# Exercise prompt:
Write the entries out exactly, with the final line being the one containing "ordered HfS1.5Se0.5 (No.".

# Records provided:
▶
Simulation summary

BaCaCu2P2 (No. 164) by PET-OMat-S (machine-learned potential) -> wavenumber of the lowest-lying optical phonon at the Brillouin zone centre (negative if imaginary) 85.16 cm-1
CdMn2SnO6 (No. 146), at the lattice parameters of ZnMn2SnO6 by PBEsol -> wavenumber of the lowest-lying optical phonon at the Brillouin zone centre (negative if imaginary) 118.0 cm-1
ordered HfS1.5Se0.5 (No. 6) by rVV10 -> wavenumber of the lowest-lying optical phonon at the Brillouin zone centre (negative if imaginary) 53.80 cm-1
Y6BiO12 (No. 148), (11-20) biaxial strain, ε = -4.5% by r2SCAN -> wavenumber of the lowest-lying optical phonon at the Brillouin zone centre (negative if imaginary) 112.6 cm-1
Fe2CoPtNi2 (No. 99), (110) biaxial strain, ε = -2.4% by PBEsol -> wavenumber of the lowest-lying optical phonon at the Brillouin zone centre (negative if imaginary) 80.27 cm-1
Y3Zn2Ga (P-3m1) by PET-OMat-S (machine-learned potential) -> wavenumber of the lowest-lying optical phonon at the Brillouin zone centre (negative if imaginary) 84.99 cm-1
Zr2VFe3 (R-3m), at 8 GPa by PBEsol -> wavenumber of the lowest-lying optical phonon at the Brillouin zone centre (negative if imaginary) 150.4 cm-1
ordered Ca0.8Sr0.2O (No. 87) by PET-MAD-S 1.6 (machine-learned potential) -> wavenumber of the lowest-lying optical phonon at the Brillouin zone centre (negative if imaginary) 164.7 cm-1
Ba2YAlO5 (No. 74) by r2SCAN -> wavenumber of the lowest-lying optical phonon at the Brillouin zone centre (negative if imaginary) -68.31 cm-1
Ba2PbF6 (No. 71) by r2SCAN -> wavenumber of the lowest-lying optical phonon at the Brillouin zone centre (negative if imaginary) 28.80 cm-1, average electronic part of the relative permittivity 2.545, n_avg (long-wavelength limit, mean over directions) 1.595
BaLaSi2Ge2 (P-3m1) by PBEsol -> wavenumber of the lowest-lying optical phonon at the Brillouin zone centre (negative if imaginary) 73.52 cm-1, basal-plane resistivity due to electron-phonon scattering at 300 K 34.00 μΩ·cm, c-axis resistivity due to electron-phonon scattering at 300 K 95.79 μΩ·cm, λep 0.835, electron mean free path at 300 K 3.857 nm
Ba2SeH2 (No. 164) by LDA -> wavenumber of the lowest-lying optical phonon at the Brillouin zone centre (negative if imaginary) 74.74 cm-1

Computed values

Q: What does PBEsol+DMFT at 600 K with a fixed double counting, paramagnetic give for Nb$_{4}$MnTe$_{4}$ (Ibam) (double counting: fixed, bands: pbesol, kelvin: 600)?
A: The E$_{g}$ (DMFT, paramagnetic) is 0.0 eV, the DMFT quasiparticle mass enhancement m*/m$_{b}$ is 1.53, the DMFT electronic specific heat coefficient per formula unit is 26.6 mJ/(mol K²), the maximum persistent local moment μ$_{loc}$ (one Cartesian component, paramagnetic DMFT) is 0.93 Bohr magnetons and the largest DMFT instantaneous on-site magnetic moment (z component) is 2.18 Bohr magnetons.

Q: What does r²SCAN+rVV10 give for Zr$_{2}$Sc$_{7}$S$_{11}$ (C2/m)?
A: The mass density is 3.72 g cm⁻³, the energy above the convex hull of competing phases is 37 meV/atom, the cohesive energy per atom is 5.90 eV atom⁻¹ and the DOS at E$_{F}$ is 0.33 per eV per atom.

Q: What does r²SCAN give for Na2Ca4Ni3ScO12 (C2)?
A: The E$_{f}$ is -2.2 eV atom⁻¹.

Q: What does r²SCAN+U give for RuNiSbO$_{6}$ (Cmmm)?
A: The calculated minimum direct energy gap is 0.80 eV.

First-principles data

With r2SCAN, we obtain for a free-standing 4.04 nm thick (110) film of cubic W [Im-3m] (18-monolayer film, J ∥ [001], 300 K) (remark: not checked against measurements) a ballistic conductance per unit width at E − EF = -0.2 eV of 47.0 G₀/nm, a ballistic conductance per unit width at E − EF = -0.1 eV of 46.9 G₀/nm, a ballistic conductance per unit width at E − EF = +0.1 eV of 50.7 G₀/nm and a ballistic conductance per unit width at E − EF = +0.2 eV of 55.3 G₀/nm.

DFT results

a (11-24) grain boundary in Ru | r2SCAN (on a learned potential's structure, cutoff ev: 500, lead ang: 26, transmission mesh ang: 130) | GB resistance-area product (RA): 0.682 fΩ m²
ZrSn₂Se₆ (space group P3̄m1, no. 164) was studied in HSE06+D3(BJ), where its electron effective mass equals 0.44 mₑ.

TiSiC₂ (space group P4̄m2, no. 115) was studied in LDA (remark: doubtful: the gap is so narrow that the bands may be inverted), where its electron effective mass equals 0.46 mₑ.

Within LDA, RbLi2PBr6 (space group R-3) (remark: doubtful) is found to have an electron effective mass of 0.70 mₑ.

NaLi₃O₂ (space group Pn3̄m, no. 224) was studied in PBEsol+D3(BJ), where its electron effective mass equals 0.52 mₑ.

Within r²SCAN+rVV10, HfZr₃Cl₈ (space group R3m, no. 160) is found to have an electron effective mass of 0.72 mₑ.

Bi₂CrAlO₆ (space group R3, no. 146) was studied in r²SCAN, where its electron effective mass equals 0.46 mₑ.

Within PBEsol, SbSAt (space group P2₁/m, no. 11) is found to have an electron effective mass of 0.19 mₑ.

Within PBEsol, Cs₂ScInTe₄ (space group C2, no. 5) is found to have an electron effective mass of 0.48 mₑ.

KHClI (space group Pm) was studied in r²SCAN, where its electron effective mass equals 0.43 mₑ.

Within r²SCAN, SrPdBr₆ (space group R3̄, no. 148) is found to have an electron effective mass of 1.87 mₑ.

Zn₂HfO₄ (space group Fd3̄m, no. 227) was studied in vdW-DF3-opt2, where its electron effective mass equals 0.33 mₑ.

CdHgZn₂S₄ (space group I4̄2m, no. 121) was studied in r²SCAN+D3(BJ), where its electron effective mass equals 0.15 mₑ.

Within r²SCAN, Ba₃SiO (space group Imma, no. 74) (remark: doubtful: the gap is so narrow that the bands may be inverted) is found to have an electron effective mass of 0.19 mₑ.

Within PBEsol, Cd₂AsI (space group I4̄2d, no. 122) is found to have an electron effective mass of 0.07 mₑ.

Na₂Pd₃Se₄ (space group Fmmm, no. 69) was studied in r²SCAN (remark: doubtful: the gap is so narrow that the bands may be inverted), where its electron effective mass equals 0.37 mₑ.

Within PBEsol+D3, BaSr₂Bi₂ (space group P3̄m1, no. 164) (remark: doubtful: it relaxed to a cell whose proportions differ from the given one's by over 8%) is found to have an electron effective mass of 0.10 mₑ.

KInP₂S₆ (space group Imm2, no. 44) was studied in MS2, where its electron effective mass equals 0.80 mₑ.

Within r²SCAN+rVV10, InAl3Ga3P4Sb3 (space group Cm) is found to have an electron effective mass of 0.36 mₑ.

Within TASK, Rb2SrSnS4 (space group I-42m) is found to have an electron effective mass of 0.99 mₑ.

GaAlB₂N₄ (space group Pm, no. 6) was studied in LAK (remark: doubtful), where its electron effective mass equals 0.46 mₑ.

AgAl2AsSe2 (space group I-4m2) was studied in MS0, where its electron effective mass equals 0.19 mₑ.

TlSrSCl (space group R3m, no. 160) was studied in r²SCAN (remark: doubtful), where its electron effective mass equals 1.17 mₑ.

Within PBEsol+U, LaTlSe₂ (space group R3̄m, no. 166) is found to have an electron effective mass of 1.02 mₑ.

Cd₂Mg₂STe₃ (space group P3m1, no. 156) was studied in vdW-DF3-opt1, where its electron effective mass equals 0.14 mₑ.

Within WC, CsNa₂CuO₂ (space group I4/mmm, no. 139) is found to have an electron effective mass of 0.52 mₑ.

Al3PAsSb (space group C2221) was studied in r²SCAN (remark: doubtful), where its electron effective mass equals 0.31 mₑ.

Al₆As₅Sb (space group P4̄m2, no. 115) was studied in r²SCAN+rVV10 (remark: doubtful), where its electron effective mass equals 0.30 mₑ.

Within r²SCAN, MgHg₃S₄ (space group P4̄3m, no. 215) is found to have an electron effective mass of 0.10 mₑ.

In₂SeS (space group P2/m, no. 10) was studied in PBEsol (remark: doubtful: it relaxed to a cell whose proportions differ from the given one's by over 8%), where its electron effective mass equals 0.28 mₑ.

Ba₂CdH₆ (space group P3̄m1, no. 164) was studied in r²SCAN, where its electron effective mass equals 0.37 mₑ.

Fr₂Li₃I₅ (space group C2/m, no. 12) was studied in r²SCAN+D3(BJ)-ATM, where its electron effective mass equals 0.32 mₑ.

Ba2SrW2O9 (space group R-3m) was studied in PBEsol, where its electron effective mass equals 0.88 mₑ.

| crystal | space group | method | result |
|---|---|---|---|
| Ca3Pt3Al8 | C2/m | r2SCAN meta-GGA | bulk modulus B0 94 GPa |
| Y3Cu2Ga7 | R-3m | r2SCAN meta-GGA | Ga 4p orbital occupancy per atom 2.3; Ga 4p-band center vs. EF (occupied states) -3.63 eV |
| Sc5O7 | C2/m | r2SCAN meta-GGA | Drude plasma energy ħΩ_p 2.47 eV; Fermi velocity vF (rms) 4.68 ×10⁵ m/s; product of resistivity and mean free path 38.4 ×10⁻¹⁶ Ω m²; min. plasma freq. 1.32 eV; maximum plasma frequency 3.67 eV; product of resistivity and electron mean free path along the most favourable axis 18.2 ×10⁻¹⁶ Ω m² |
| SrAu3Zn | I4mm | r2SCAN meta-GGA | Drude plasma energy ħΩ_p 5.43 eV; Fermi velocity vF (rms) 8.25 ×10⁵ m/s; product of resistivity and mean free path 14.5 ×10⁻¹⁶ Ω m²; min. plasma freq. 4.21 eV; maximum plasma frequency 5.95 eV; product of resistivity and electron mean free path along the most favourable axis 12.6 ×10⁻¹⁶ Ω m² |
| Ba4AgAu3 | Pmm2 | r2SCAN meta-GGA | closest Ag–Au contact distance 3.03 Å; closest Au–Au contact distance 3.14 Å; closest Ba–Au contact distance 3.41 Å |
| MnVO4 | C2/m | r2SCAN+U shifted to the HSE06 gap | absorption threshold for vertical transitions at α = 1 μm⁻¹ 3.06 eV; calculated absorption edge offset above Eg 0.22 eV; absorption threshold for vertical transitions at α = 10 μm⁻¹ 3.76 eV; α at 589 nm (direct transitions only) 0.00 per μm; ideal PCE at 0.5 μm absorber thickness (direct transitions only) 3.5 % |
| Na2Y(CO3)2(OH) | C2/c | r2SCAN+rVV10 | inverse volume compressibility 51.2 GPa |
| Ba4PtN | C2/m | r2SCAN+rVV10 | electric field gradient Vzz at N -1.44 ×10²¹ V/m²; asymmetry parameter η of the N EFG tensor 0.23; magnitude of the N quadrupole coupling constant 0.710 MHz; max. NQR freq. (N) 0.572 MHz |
◀
# Answer section:
Simulation summary

BaCaCu2P2 (No. 164) by PET-OMat-S (machine-learned potential) -> wavenumber of the lowest-lying optical phonon at the Brillouin zone centre (negative if imaginary) 85.16 cm-1
CdMn2SnO6 (No. 146), at the lattice parameters of ZnMn2SnO6 by PBEsol -> wavenumber of the lowest-lying optical phonon at the Brillouin zone centre (negative if imaginary) 118.0 cm-1
ordered HfS1.5Se0.5 (No. 6) by rVV10 -> wavenumber of the lowest-lying optical phonon at the Brillouin zone centre (negative if imaginary) 53.80 cm-1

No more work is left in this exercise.